* **Work to be completed**: For the string "parallel", work out how many lines of the data contain it and give that number with nothing added.

* **Supplied records**:
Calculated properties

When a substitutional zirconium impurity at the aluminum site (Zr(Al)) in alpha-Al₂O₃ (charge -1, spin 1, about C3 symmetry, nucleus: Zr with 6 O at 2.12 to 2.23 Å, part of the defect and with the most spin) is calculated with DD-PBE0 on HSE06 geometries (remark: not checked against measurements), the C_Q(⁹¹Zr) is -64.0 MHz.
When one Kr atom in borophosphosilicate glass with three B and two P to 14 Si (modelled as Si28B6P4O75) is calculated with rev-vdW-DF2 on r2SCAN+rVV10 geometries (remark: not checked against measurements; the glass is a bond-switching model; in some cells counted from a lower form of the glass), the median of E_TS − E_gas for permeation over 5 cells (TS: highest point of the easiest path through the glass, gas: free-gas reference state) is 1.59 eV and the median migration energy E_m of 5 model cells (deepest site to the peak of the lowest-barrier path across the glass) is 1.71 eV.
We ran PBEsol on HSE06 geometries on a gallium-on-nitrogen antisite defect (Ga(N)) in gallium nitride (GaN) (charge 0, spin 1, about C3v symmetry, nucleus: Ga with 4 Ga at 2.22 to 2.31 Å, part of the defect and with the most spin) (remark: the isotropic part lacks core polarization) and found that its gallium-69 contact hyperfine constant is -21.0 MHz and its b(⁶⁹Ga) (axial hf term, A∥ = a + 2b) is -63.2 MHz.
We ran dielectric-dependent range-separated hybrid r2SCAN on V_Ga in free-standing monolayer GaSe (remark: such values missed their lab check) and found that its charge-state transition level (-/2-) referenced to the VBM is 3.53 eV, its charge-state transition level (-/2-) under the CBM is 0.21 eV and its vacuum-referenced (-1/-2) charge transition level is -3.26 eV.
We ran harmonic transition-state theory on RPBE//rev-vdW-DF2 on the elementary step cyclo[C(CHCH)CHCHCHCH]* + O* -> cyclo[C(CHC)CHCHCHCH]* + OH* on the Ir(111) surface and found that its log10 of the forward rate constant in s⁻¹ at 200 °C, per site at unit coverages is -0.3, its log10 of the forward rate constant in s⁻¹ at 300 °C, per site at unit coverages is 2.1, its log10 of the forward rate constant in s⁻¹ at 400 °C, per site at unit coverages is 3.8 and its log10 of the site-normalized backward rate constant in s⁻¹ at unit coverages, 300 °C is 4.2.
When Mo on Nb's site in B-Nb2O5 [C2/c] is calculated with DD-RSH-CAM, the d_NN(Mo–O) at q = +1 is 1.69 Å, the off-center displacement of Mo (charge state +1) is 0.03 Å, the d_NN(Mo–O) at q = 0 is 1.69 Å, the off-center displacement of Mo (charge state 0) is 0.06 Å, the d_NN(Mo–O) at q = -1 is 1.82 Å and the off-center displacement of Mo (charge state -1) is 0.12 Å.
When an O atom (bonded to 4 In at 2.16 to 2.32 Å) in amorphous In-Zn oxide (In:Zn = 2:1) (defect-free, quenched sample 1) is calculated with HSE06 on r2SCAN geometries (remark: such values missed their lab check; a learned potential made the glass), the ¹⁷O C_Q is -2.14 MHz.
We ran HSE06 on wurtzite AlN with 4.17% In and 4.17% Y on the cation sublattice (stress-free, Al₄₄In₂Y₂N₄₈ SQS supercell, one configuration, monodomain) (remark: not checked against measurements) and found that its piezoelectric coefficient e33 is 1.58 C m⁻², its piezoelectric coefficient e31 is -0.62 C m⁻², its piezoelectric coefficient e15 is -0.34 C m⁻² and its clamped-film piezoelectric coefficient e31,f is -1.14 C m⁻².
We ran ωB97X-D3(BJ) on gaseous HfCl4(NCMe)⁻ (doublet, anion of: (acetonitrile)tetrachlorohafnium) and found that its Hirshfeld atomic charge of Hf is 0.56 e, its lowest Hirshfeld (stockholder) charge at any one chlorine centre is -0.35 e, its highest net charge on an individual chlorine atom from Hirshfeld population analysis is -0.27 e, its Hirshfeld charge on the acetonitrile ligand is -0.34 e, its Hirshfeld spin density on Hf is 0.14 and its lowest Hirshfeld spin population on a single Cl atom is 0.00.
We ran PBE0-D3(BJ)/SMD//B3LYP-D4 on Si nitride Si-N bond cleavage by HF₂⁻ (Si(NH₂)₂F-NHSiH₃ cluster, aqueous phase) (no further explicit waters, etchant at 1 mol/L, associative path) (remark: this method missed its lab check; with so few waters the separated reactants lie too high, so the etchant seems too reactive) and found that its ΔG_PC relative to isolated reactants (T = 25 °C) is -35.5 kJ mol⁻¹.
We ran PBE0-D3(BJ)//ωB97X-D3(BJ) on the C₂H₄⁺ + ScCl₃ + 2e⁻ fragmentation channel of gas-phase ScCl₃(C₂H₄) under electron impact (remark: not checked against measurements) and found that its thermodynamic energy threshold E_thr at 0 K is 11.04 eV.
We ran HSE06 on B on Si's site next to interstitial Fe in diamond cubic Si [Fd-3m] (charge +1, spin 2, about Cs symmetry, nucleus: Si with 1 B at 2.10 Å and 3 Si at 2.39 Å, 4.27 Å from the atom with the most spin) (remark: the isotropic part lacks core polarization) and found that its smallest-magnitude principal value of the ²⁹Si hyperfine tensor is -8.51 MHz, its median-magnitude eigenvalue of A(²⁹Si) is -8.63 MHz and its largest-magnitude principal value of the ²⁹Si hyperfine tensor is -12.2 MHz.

--

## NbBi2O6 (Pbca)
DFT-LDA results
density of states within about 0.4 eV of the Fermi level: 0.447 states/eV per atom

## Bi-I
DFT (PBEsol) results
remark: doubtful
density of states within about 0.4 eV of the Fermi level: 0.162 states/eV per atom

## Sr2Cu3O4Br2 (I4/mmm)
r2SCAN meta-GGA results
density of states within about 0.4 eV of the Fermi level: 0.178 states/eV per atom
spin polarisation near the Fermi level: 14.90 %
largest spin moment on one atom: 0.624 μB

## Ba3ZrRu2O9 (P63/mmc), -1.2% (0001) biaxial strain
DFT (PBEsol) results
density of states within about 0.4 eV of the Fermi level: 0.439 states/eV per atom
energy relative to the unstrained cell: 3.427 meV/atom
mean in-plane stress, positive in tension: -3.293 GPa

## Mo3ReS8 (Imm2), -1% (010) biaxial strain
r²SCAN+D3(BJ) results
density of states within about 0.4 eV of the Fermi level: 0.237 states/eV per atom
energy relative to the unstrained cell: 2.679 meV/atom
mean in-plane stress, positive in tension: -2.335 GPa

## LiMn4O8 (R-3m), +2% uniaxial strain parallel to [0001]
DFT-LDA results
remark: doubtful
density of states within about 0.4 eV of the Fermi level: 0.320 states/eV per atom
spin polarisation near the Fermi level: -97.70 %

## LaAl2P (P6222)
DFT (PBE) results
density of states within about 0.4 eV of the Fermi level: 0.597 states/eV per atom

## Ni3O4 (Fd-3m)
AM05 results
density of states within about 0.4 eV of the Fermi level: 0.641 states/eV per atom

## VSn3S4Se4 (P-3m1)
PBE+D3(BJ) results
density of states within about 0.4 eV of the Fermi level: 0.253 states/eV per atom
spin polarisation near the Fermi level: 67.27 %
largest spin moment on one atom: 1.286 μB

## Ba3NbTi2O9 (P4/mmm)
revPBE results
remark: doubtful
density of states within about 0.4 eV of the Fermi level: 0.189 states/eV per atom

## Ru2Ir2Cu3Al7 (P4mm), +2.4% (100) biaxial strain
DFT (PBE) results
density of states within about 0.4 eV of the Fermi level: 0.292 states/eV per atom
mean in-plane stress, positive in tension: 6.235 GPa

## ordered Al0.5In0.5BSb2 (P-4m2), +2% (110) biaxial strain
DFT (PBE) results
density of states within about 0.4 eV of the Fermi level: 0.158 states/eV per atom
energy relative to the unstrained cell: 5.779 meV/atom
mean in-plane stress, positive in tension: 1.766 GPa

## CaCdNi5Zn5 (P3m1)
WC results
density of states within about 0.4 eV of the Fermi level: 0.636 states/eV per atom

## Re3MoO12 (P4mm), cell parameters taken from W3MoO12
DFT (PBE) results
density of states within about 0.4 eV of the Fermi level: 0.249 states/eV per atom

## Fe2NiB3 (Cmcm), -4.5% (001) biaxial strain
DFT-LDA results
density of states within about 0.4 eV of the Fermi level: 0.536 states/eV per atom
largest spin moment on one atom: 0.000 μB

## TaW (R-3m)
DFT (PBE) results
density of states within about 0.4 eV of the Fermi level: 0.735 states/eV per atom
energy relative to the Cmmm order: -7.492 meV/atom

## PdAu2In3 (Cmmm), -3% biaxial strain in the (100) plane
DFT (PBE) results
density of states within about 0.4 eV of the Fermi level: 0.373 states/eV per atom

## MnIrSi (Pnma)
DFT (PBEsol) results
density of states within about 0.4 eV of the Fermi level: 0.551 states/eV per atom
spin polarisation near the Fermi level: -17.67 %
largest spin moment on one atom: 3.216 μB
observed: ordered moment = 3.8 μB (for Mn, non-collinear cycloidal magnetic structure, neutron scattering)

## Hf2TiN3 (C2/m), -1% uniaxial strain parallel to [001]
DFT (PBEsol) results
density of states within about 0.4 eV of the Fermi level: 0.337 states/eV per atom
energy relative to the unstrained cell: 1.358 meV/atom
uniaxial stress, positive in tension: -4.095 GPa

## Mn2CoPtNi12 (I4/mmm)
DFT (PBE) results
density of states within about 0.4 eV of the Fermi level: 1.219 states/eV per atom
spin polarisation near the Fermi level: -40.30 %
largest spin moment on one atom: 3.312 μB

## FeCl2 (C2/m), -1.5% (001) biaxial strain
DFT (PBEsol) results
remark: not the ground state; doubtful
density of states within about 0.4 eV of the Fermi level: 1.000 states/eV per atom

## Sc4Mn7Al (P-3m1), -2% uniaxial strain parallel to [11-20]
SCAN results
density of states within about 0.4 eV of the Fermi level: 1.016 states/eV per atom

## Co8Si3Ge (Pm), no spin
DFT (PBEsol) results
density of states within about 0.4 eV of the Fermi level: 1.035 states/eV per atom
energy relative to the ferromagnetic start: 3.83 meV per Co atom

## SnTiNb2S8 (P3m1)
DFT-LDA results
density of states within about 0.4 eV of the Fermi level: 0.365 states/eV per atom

* **Task response**: 3